_What you will do:_ Extract from the entries below, exactly as given, only the lines from the line containing "Calculations on MgVS<sub>2</sub>" to the line containing "Simulation summary", both lines included.

****************

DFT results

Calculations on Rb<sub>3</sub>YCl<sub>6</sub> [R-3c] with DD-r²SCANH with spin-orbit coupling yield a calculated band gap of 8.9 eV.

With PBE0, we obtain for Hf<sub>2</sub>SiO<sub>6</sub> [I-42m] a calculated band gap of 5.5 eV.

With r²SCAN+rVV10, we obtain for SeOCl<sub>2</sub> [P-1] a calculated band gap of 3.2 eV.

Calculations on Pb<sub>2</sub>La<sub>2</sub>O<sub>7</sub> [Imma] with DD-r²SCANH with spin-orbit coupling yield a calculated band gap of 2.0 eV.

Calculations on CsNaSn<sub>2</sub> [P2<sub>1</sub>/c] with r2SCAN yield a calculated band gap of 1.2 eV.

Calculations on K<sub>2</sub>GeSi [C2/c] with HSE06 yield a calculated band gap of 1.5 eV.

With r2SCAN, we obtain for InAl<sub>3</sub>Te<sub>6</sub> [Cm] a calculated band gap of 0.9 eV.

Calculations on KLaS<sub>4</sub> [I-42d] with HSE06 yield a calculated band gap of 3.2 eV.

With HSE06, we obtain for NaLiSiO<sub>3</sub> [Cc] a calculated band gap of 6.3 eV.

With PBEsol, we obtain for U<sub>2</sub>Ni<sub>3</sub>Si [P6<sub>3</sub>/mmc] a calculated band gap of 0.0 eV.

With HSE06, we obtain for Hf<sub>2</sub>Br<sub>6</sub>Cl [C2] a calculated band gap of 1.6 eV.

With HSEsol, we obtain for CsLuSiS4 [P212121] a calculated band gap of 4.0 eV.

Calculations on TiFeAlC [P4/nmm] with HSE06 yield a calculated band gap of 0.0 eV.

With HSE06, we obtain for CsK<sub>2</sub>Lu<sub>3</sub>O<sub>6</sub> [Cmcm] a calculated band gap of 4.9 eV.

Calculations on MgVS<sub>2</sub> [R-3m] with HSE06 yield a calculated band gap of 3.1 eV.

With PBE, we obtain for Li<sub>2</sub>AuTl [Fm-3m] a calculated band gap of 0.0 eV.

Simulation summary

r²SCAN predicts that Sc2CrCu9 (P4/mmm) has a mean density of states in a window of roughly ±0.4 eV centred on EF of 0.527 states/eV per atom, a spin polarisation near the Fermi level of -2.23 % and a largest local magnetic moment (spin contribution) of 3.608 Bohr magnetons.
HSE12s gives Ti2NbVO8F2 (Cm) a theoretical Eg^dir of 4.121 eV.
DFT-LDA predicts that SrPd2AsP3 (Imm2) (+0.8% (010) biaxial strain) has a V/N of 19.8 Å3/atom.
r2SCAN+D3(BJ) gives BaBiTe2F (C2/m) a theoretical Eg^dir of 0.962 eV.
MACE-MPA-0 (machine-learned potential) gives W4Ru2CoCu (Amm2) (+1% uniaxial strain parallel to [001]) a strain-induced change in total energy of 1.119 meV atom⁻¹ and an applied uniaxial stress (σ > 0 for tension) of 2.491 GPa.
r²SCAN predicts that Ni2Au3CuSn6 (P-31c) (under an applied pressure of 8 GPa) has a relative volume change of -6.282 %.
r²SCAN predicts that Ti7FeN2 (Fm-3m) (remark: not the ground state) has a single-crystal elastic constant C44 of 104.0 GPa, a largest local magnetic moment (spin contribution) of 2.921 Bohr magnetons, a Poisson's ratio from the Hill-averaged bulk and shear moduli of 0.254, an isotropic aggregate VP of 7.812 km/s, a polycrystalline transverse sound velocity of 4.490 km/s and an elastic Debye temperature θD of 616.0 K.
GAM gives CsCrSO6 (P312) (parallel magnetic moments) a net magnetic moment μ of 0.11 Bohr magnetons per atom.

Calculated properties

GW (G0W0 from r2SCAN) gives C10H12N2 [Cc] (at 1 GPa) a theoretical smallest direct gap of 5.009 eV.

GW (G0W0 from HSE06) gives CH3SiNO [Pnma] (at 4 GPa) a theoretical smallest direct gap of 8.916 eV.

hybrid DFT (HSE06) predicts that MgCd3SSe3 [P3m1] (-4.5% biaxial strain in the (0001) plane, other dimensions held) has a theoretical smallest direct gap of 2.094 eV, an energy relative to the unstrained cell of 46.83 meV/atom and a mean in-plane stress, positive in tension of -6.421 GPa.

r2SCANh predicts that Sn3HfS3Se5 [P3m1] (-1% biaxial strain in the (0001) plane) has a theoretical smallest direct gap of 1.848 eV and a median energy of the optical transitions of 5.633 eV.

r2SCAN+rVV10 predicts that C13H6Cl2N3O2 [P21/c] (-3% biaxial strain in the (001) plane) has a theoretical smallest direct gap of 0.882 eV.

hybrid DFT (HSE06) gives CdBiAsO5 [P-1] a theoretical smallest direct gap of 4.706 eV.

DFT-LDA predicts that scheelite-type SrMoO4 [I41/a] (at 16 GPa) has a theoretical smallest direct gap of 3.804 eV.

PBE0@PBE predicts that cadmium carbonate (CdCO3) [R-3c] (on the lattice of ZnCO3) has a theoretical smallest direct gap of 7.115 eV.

****************

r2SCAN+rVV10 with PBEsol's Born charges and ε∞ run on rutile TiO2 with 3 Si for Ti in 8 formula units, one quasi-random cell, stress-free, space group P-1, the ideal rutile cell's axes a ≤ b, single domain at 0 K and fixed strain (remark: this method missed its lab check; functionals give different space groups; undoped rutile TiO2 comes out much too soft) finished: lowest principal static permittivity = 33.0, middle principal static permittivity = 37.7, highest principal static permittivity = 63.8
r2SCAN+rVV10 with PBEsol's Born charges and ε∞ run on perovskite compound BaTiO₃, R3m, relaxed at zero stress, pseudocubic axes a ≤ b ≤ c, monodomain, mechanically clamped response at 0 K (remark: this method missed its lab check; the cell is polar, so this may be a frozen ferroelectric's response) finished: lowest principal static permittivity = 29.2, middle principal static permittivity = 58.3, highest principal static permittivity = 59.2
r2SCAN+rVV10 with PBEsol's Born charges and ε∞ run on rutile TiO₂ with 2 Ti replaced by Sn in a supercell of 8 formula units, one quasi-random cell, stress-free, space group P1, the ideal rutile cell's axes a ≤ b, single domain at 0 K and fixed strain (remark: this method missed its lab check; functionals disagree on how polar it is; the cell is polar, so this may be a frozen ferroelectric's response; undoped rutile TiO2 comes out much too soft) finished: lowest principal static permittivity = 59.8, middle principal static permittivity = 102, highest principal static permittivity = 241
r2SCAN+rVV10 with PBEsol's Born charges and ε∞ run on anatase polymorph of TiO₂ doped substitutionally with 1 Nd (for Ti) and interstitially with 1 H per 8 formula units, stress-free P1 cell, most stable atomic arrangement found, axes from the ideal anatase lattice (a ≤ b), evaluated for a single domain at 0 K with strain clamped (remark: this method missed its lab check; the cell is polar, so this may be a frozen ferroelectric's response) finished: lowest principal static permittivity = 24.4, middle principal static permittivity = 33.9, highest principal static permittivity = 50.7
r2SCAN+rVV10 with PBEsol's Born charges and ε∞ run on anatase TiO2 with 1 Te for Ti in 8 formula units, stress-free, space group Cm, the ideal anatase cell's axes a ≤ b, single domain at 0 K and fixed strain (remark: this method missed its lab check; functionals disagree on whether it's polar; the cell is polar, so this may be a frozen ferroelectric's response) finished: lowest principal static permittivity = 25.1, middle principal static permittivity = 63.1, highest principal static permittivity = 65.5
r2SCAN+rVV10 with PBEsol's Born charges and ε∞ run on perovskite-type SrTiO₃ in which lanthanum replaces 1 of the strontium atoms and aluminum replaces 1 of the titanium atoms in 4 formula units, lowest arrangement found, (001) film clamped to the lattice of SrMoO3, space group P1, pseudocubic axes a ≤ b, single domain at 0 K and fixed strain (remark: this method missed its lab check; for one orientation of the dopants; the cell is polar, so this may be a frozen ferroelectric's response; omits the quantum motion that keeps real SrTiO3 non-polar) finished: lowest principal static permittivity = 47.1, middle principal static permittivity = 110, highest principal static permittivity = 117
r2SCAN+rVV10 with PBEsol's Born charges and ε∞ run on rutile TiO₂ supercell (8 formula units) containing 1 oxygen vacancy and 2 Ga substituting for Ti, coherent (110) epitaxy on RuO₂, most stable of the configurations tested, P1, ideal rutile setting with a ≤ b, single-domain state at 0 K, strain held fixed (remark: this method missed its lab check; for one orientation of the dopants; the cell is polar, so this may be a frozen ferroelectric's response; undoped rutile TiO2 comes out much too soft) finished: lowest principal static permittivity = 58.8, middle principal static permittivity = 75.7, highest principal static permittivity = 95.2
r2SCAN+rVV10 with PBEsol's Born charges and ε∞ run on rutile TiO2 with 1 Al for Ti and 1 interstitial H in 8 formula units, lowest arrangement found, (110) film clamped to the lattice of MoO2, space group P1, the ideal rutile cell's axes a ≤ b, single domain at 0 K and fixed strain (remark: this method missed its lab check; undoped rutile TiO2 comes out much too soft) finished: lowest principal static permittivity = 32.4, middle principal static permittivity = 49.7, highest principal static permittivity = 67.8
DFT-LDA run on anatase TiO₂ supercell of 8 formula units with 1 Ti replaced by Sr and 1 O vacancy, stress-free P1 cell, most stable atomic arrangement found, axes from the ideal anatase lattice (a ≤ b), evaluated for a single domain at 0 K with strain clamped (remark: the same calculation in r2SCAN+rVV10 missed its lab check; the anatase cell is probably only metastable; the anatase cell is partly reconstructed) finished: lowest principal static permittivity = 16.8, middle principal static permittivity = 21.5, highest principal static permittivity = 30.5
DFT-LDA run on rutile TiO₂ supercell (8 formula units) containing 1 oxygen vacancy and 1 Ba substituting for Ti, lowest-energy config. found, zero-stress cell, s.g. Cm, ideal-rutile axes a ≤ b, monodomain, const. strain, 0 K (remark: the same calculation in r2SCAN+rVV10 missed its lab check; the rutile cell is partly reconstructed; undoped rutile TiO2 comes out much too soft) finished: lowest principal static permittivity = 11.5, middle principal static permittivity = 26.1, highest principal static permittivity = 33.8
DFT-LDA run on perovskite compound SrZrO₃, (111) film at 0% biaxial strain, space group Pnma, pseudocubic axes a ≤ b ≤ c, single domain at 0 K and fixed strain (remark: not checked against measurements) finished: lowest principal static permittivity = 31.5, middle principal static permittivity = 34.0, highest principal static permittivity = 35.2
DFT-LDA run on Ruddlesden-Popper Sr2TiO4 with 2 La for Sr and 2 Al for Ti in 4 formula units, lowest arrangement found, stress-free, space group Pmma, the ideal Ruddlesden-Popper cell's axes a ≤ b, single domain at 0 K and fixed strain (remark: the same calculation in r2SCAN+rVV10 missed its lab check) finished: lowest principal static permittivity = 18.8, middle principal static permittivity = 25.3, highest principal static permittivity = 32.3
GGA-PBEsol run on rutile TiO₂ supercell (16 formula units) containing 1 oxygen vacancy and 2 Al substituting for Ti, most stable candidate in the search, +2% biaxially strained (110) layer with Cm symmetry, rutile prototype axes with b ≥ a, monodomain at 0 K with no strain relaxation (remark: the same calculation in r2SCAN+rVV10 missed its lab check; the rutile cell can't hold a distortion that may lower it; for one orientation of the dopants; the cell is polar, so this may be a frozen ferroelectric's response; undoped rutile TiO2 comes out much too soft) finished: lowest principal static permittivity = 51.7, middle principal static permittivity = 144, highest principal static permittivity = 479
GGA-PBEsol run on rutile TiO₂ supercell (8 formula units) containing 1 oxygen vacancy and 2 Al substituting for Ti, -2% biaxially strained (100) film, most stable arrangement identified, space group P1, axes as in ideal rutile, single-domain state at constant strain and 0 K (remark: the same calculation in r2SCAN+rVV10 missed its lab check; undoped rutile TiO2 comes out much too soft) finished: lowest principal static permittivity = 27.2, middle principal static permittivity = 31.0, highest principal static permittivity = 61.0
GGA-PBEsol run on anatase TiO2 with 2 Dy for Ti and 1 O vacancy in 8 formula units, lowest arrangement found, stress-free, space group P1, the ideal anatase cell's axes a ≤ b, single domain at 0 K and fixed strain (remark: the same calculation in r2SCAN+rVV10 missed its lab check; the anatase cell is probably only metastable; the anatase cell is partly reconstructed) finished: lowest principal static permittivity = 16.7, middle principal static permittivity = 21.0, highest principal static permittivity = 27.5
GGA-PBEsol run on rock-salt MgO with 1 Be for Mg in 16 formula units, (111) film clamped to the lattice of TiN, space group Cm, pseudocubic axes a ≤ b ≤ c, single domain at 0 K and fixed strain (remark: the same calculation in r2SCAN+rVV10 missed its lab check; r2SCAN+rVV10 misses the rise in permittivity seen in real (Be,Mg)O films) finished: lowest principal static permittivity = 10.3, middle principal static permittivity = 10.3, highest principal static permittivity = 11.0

****************

_Response to this exercise:_
Calculations on MgVS<sub>2</sub> [R-3m] with HSE06 yield a calculated band gap of 3.1 eV.

With PBE, we obtain for Li<sub>2</sub>AuTl [Fm-3m] a calculated band gap of 0.0 eV.

Simulation summary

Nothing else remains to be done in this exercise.